▶ Task directions:
Note each line in the data below that holds "none", and copy it.

▶ Information:
★ ★ ★
# Excerpts of the magnetic runs: CeCr2AgO8 (part 3 of 3)

These runs are our DFT code's, and start from VASP's structure. Unless another functional is named they are based on r²SCAN, with a Hubbard U where the polymorph has one.

The nominal charges in CeCr2AgO8 are Ce +3, Cr +6, Ag +1 and O -2.

Unlike fillings after relaxation of the cell and atoms in r²SCAN+U+D4, polymorph S46. The spin orders are calculated on filling 2
state      atoms  volume (Å³ an atom)  space group  E (eV)        gap (eV)  moments (μB)
filling 1  24     14.107               C2/m         -50997.61705  0.655     O |m| 0.03 to 0.29 Cr +0.16,+0.16,+0.70,+0.72 Ag -0.23,-0.23 Ce +0.94,+0.94
filling 2  24     14.103               C2/m         -50997.61708  0.651     O |m| 0.03 to 0.30 Cr +0.16,+0.17,+0.73,+0.70 Ag -0.23,-0.23 Ce +0.94,+0.94

The primitive cell to which the supercells and wavevectors below refer, and its spins, polymorph S46
a =   4.9646  -3.6554   0.1036  (Å; length 6.166)
b =   4.9636   3.6540   0.1058  (Å; length 6.164)
c =   0.7231  -3.6519   9.3426  (Å; length 10.057)
element  fractional position   moment (μB)
Cr       0.3003 0.4923 0.1916  +0.73
Cr       0.6996 0.5081 0.8077  +0.70
Ce       0.2430 0.1682 0.9244  +0.94
Ce       0.7566 0.8324 0.0752  +0.94
smaller moments, which no order below turns over: Cr +0.16, Cr +0.17

Collinear spin orders in r²SCAN+U, polymorph S46, with the occupation matrices held (which in tests changed such energies by up to about a third): the lowest 14 of 25, each against parallel spins in its own supercell (rows of the matrix on the primitive cell)
supercell    spins         above parallel (meV a primitive cell)  gap (eV)
100/010/003  uuuuuuuuuuud  1.259                                  0.71
100/010/001  uuud          3.766                                  0.70
101/011/002  uuuduudu      3.767                                  0.70
101/011/002  udduduud      18.737                                 0.82
101/011/002  uduuduuu      19.698                                 0.82
100/010/002  uuuudddd      20.198                                 0.69
101/011/002  ududduud      20.278                                 0.82
100/010/002  uudddduu      21.277                                 0.70
100/011/002  uudddduu      21.489                                 0.78
101/011/002  ududdudu      21.898                                 0.82
100/011/002  uuuudddd      21.918                                 0.78
110/020/001  ududdudu      22.088                                 0.83
110/020/001  udduduud      24.162                                 0.84
110/020/001  uuuudddd      49.698                                 0.73

The order that is called the lowest from here on, polymorph S46
uuuu in 100/010/001

Orders of polymorph S46 that are left out of that ranking and of the fit
supercell    spins     above parallel (meV a primitive cell)  why
100/010/001  uudd      7.601                                  It lies far off the others' fit, as when an f shell's orbitals turn.
100/011/002  ududdudu  52.564                                 It lies far off the others' fit, as when an f shell's orbitals turn.
100/011/002  udduduud  47.433                                 It lies far off the others' fit, as when an f shell's orbitals turn.
100/010/002  ududdudu  51.445                                 It lies far off the others' fit, as when an f shell's orbitals turn.

Heisenberg fit, E = −Σ J s·s′ over pairs of unit spins within 7.0 Å, polymorph S46: 25 orders, rms energy 39.034 meV, rms miss of an order that is left out 0.164 meV
pair   distance (Å)  pairs a cell  J (meV)  error (meV)
Ce–Ce  4.05–4.05     2             0.046    0.012
Ce–Ce  4.19–4.19     1             0.107    0.021
Ce–Ce  6.15–6.17     5             0.036    0.006
Ce–Cr  3.28–3.29     2             0.701    0.016
Ce–Cr  3.97–3.97     4             0.195    0.008
Ce–Cr  4.00–4.00     2             0.577    0.022
Ce–Cr  5.25–5.25     4             -0.002   0.008
Ce–Cr  6.18–6.18     2             -0.017   0.019
Cr–Cr  3.97–3.97     1             4.923    0.027
Cr–Cr  6.06–6.07     2             1.778    0.012
Cr–Cr  6.16–6.17     4             1.175    0.007
Cr–Cr  6.20–6.20     1             15.668   0.021




Classical Monte Carlo on the fitted couplings, without anisotropy, polymorph S46. The order parameter m is the root of the spins' share in their strongest wavevector, and the other columns are the largest cell's. χ is from the net moment's mean square with nothing subtracted, so in a cell with a net moment it grows with the cell
T (K)  m, 576 spins  m, 1536 spins  m, 4608 spins  C (k_B a spin)  χ (μB/T a spin)  net moment / saturation  wavevector
19.7   0.666         0.660          0.657          0.70            10.6             0.544                    0 0 0
24.4   0.634         0.628          0.622          0.66            7.09             0.495                    0 0 0
32.4   0.585         0.577          0.571          0.79            4.06             0.431                    0 0 0
43     0.518         0.504          0.494          0.77            2.09             0.357                    0 0 0
53.1   0.428         0.414          0.397          0.79            1.03             0.278                    0 0 0
70.5   0.216         0.152          0.100          0.50            0.027            0.048                    0 0 0
87.2   0.178         0.120          0.077          0.32            0.00666          0.026                    0 0.083 0
116    0.168         0.108          0.066          0.19            0.00275          0.020                    0 0.083 0
150    0.162         0.105          0.063          0.12            0.00164          0.017                    0 0.083 0.125

Peaks in that Monte Carlo, polymorph S46
spins  peak of m's variance (K)  maximum of smoothed C (K)  its height (k_B a spin)
576    62.37                     4.79                       1.18
1536   62.15                     4.47                       1.14
4608   61.77                     3.13                       1.09
peak of m's variance for 8 sets of couplings drawn from the fit's errors, each cooled through half as many temperatures, 576 spins (K): 63.73, 63.65, 62.93, 63.49, 63.06, 63.54, 63.6, 63.75
their standard deviation (K): 0.31
m at the lowest temperature (2 K), from the smallest cell to the largest: 0.951, 0.950, 0.950
the largest cell's strongest wavevector at the 52 temperatures below the peak: 0 0 0 at 52
its highest m there: 0.950

The lowest order after its own relaxation in r²SCAN+U+D4, polymorph S46
state         atoms  volume (Å³ an atom)  space group  E (eV)        gap (eV)  moments (μB)
lowest order  24     14.103               C2/m         -50997.61708  0.651     O |m| 0.03 to 0.30 Cr +0.16,+0.17,+0.73,+0.70 Ag -0.23,-0.23 Ce +0.94,+0.94



Our DFT code, the run with spin–orbit coupling, polymorph S46. Fully relativistic potentials give this energy a zero of its own.
  R²SCAN+U gives a shell that isn't half full too little orbital moment, in an f shell by several times, so its orbital and total
  moments here are unreliable
Magnetization: |M| = 1.9880 μB,  M = (+1.9880, +0.0000, +0.0054) μB
E sigma→0 (E₀):  -50946.294276 eV
--- Hubbard shell moments (per corrected site; Tr N in electrons; μ in μ_B) ---
  shell 0 (Cr): Tr N=4.3017  μ_S=(+0.2752, -0.0000, +0.0009)  μ_L=(-0.0030, +0.0000, -0.0004)  μ=(+0.2722, -0.0000, +0.0005)
  shell 1 (Cr): Tr N=4.3017  μ_S=(+0.2781, -0.0000, +0.0010)  μ_L=(-0.0031, +0.0000, -0.0004)  μ=(+0.2750, -0.0000, +0.0006)
  shell 2 (Cr): Tr N=4.2523  μ_S=(+1.0398, -0.0000, +0.0003)  μ_L=(-0.0109, -0.0000, +0.0002)  μ=(+1.0289, -0.0000, +0.0005)
  shell 3 (Cr): Tr N=4.2558  μ_S=(+1.0016, -0.0000, +0.0003)  μ_L=(-0.0103, -0.0000, +0.0003)  μ=(+0.9913, -0.0000, +0.0006)
  shell 4 (Ce): Tr N=1.1016  μ_S=(+0.9672, +0.0000, +0.0003)  μ_L=(-0.2081, +0.0000, -0.0066)  μ=(+0.7591, +0.0000, -0.0063)
  (the other shells' lines are left out)

Our DFT code, high-frequency dielectric response in HSE06, polymorph S46
The run left the spins that it started with, so it sets no share of exact exchange, and the final method is HSE06+D4.

On the structure relaxed in HSE06+D4, polymorph S46 (24 atoms, C2/m, 14.271 Å³ an atom). The gaps are between the points of a coarse k-mesh, and so are upper limits
method and order        E (eV)        gap (eV)  net moment (μB)  moments (μB)
HSE06+D4, lowest order  -50935.35428  1.583     2.0              Cr +0.00,+0.00,+0.01,+0.01 Ce +0.94,+0.94
runs in which some moments turned over or changed size, to under a third, and which so ended in another state than they started in: that relaxation

The lowest order's own cell after that relaxation, and its moments over 0.3 μB, polymorph S46. Some moments turned over or were lost in that relaxation, so this is no longer the lowest order
a =   4.9141  -3.6636   0.0433  (Å; length 6.130)
b =   4.9146   3.6644   0.0439  (Å; length 6.130)
c =   0.5964  -3.6631   9.5161  (Å; length 10.214)
element  fractional position   moment (μB)
Ce       0.2375 0.1641 0.9260  +0.94
Ce       0.7624 0.8363 0.0733  +0.94

Our DFT code, HSE06+D4, polymorph S46: the lowest order once more, with slower mixing and whole bands filled, since none of the final hybrid runs ended in it. It is on the structure that r²SCAN+U+D4 relaxed, at 500 eV and on a 2×2×2 k-mesh
Crystal: 24 atoms, lattice volume = 338.482 Å³
Magnetization: 2.0000 μB (108.0000 up, 106.0000 down)
Absolute magnetization: 2.1546 μB (∫|ρ↑−ρ↓|, with the PAW one-centre terms)
E sigma→0 (E₀):  -50934.529473 eV
gap on that mesh (eV): 1.460
element  moment in r²SCAN+U (μB)  in HSE06 (μB)
Cr       +0.73                    +0.01
Cr       +0.70                    +0.01
Ce       +0.94                    +0.94
Ce       +0.94                    +0.94
runs in which some moments turned over or changed size, to under a third, and which so ended in another state than they started in: this one

Starting structure, polymorph S6, from a relaxation in r²SCAN+rVV10 that didn't meet its tolerances
atoms  volume (Å³ an atom)
24     12.981

Our DFT code, linear response in r²SCAN+U, polymorph S6, in a first state, with U in = Ce 4.0 eV, Cr 4.0 eV, cell repeated 1×1×1
Crystal: 24 atoms, lattice volume = 311.536 Å³
Cr (atom 16 and its equivalents): n₀ = 4.3079, χ₀ = -0.6169 eV⁻¹, χ = -0.1377 eV⁻¹, U = 5.643 eV
Cr (atom 18 and its equivalents): n₀ = 4.2294, χ₀ = -0.4994 eV⁻¹, χ = -0.1383 eV⁻¹, U = 5.228 eV
Ce (atom 22 and its equivalents): n₀ = 0.7081, χ₀ = -0.3519 eV⁻¹, χ = -0.1131 eV⁻¹, U = 5.995 eV

Our DFT code, linear response in r²SCAN+U, polymorph S6, in the lowest state of the search below, with U in = Ce 6.0 eV, Cr 5.44 eV, cell repeated 1×1×1
Crystal: 24 atoms, lattice volume = 311.536 Å³
Cr (atom 16 and its equivalents): n₀ = 4.2919, χ₀ = -0.6165 eV⁻¹, χ = -0.1377 eV⁻¹, U = 5.639 eV
Cr (atom 18 and its equivalents): n₀ = 4.2032, χ₀ = -0.4768 eV⁻¹, χ = -0.1362 eV⁻¹, U = 5.246 eV
Ce (atom 22 and its equivalents): n₀ = 0.6081, χ₀ = -0.2901 eV⁻¹, χ = -0.1084 eV⁻¹, U = 5.780 eV

U by element, polymorph S6. The U used comes from the state before the last search, as the mean over that element's sites, and the last column is how far it moves when recalculated in that search's lowest state
element  U used (eV)  from             change (eV)
Ce       6.0          linear response  -0.22
Cr       5.44         linear response  0.0

Occupation-matrix control in r²SCAN+U, polymorph S6, Cr with 0 electrons on two of the cell's four Cr ions, over which the whole cell's energy is shared, while the others start as they last ended: 1 of 1 starts converged (the shell has 1 high-spin filling), and the lowest 1 are listed
start           above lowest (eV an ion)  gap (eV)  moments (μB)
↑ none, ↓ none  0.0000                    1.37      O |m| 0.00 to 0.29 Cr |m| 0.01 to 1.14 Ce +0.05,+0.05

Occupation-matrix control in r²SCAN+U, polymorph S6, Cr with 1 electrons on two of the cell's four Cr ions, over which the whole cell's energy is shared, while the others start as they last ended: 5 of 5 starts converged, and the lowest 5 end within 1 meV an ion of each other
above lowest (eV an ion)  gap (eV)  moments (μB)
0.0000                    1.37      O |m| 0.00 to 0.29 Cr |m| 0.01 to 1.14 Ce +0.05,+0.05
★ ★ ★
▶ Result of this exercise:
Our DFT code, HSE06+D4, polymorph S46: the lowest order once more, with slower mixing and whole bands filled, since none of the final hybrid runs ended in it. It is on the structure that r²SCAN+U+D4 relaxed, at 500 eV and on a 2×2×2 k-mesh
↑ none, ↓ none  0.0000                    1.37      O |m| 0.00 to 0.29 Cr |m| 0.01 to 1.14 Ce +0.05,+0.05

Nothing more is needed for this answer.